### Exercise goal:
Copy every line of the entries that includes the word "order".

-=-=-

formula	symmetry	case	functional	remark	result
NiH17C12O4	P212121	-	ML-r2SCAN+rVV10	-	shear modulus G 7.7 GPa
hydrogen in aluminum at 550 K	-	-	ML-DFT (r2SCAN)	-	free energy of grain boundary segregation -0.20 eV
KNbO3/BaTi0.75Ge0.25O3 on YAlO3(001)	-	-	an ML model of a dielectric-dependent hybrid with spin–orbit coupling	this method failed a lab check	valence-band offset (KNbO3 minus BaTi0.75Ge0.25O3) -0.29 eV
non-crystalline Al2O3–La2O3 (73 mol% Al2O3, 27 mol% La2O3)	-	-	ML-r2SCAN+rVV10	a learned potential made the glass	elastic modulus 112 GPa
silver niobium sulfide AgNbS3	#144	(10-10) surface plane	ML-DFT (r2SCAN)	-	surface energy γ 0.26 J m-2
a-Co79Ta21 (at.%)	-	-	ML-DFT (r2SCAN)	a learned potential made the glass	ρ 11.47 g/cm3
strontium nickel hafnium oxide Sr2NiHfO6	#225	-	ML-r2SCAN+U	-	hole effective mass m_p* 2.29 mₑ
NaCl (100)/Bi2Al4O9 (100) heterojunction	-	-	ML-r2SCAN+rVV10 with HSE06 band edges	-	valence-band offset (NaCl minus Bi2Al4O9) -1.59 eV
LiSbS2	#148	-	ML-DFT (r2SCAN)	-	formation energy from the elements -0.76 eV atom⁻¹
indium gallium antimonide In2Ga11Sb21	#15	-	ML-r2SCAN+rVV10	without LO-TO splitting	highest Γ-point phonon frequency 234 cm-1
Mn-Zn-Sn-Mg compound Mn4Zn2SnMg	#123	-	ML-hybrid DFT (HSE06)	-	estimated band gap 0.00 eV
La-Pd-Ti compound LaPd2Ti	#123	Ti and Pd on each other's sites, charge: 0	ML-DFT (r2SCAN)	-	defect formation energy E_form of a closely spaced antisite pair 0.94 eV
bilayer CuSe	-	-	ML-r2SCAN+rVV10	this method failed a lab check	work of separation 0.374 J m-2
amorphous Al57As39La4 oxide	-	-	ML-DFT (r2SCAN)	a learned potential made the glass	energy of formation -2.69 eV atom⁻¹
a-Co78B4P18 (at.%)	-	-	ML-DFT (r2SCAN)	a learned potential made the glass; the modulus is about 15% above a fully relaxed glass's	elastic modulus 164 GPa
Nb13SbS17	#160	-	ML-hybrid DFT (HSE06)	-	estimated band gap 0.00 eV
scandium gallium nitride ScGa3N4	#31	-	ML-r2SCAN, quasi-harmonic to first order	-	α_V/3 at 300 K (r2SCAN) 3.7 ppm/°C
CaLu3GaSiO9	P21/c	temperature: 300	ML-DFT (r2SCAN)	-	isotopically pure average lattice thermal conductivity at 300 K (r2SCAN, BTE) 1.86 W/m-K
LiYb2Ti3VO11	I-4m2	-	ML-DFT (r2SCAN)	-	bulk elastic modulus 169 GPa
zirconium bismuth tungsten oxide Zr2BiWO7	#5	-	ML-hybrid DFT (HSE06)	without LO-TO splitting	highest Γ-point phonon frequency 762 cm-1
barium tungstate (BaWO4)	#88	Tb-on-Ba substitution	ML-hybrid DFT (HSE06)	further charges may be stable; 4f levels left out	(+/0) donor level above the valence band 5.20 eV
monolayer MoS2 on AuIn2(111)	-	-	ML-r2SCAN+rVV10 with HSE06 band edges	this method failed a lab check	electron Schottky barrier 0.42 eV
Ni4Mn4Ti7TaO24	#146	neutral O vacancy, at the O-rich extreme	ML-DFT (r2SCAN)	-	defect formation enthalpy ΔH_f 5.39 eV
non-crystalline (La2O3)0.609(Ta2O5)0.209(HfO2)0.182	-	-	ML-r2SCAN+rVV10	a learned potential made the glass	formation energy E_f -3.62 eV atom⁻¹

-=-=-

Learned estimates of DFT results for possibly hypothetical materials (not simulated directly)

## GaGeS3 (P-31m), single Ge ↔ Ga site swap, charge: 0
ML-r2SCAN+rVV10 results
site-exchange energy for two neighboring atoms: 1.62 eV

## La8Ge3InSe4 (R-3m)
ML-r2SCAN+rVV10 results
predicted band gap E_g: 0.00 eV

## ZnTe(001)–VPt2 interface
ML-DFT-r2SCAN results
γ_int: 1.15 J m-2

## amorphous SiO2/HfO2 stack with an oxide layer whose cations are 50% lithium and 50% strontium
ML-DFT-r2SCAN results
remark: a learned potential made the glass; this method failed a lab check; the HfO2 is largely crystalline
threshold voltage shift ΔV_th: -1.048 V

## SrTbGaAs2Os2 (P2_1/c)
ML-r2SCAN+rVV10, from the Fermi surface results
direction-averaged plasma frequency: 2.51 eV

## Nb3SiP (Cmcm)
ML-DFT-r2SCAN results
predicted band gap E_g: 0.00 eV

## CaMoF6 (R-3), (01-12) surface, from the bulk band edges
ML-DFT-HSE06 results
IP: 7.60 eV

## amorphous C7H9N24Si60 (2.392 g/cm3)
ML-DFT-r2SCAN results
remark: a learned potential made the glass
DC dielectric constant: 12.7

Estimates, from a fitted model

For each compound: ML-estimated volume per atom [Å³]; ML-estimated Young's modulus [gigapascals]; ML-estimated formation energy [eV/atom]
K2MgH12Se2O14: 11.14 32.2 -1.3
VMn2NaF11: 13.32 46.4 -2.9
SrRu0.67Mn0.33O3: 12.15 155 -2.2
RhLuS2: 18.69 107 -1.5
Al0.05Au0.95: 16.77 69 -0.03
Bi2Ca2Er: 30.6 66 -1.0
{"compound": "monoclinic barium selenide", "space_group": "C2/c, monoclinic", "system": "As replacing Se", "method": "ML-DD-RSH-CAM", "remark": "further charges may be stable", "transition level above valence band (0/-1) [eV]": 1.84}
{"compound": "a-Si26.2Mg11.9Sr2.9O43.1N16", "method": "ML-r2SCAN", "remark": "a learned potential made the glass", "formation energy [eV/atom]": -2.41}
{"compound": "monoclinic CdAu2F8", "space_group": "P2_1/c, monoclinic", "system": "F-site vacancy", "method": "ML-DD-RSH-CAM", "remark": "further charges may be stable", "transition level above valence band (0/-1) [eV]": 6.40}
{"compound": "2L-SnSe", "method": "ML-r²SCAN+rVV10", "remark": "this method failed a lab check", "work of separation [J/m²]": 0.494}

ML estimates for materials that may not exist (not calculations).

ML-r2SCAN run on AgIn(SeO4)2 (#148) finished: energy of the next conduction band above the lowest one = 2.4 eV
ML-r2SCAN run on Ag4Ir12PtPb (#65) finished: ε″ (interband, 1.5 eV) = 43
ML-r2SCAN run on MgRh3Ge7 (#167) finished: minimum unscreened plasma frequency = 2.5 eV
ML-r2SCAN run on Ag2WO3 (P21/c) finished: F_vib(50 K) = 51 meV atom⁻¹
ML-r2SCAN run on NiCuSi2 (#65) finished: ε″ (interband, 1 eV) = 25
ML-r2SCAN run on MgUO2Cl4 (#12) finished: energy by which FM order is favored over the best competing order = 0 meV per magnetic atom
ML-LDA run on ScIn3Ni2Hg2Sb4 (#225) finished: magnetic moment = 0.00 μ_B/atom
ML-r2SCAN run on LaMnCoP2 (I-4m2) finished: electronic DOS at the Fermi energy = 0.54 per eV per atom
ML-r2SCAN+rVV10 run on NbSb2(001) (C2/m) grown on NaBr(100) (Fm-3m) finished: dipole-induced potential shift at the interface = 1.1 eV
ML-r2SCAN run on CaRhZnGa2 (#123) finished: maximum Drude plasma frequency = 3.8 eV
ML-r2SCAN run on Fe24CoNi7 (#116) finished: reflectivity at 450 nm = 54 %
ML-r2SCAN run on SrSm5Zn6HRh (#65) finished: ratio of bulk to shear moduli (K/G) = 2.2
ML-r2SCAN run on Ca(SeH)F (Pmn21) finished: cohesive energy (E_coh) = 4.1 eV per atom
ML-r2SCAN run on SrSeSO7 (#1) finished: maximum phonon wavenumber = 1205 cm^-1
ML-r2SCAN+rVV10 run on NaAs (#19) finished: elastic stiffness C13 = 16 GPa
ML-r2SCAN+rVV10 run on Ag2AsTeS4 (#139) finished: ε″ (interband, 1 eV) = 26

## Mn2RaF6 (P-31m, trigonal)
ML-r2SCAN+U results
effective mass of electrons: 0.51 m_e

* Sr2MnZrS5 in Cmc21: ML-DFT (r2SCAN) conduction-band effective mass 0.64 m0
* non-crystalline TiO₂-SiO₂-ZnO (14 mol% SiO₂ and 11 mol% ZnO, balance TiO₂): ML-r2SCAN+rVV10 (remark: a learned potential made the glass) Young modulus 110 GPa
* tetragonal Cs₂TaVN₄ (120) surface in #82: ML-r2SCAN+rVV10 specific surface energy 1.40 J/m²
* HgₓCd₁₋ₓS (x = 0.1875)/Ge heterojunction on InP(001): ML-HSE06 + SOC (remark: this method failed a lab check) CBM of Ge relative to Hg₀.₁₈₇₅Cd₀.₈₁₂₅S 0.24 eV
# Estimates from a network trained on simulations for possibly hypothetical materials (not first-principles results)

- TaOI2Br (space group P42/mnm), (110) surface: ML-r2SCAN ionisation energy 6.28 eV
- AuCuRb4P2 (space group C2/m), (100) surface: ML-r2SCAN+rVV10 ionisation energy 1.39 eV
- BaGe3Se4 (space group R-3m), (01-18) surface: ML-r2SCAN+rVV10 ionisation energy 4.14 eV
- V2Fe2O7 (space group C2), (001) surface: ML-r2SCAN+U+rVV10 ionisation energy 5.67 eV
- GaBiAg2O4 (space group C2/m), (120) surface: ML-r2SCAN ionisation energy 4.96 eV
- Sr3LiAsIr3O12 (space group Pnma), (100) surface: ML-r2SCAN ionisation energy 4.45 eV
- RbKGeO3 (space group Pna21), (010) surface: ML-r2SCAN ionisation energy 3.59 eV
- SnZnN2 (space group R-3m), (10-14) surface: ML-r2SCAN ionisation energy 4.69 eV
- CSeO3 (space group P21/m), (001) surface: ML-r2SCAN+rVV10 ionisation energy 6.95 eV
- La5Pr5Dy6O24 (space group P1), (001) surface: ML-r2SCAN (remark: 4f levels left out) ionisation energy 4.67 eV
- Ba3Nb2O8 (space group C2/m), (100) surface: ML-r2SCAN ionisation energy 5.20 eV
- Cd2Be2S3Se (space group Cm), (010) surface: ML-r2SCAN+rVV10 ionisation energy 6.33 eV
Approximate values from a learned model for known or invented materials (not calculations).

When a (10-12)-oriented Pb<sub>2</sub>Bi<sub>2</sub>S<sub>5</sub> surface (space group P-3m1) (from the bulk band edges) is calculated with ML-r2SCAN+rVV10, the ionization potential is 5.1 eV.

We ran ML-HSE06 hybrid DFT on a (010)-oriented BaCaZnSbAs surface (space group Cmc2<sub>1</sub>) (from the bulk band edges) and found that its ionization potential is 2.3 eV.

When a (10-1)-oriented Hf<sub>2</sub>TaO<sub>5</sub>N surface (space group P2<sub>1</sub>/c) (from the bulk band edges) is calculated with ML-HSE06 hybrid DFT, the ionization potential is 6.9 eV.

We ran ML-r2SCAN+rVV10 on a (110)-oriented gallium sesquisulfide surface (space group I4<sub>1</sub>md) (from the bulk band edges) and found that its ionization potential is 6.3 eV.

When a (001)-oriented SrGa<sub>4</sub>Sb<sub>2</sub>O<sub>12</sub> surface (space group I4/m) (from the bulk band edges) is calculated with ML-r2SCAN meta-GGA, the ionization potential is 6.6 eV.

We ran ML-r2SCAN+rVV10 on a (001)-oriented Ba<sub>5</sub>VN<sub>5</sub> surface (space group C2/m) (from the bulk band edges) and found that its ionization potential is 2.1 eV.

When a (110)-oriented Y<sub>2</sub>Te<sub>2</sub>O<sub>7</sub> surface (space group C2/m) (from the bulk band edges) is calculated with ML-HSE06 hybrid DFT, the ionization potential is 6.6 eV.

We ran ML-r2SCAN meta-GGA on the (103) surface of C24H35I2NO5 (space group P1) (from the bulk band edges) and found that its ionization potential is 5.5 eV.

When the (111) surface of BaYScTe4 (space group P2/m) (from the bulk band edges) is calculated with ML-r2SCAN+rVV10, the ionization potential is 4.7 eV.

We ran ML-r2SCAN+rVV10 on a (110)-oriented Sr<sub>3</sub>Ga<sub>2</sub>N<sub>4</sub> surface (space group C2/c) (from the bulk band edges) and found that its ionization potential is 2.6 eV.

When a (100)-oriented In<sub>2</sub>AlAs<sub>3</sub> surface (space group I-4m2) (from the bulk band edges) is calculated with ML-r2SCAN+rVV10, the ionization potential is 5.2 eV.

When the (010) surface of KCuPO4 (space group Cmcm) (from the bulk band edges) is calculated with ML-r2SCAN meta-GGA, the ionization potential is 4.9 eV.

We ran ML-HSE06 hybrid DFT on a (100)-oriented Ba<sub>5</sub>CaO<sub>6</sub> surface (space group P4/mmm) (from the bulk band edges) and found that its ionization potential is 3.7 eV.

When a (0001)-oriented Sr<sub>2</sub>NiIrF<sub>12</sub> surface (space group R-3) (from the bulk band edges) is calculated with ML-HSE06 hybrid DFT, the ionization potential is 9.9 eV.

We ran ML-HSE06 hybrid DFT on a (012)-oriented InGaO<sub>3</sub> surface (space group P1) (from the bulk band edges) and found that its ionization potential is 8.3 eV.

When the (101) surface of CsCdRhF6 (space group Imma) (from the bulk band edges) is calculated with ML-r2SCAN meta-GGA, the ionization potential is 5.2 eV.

-=-=-

### Written response:
scandium gallium nitride ScGa3N4	#31	-	ML-r2SCAN, quasi-harmonic to first order	-	α_V/3 at 300 K (r2SCAN) 3.7 ppm/°C
ML-r2SCAN run on MgUO2Cl4 (#12) finished: energy by which FM order is favored over the best competing order = 0 meV per magnetic atom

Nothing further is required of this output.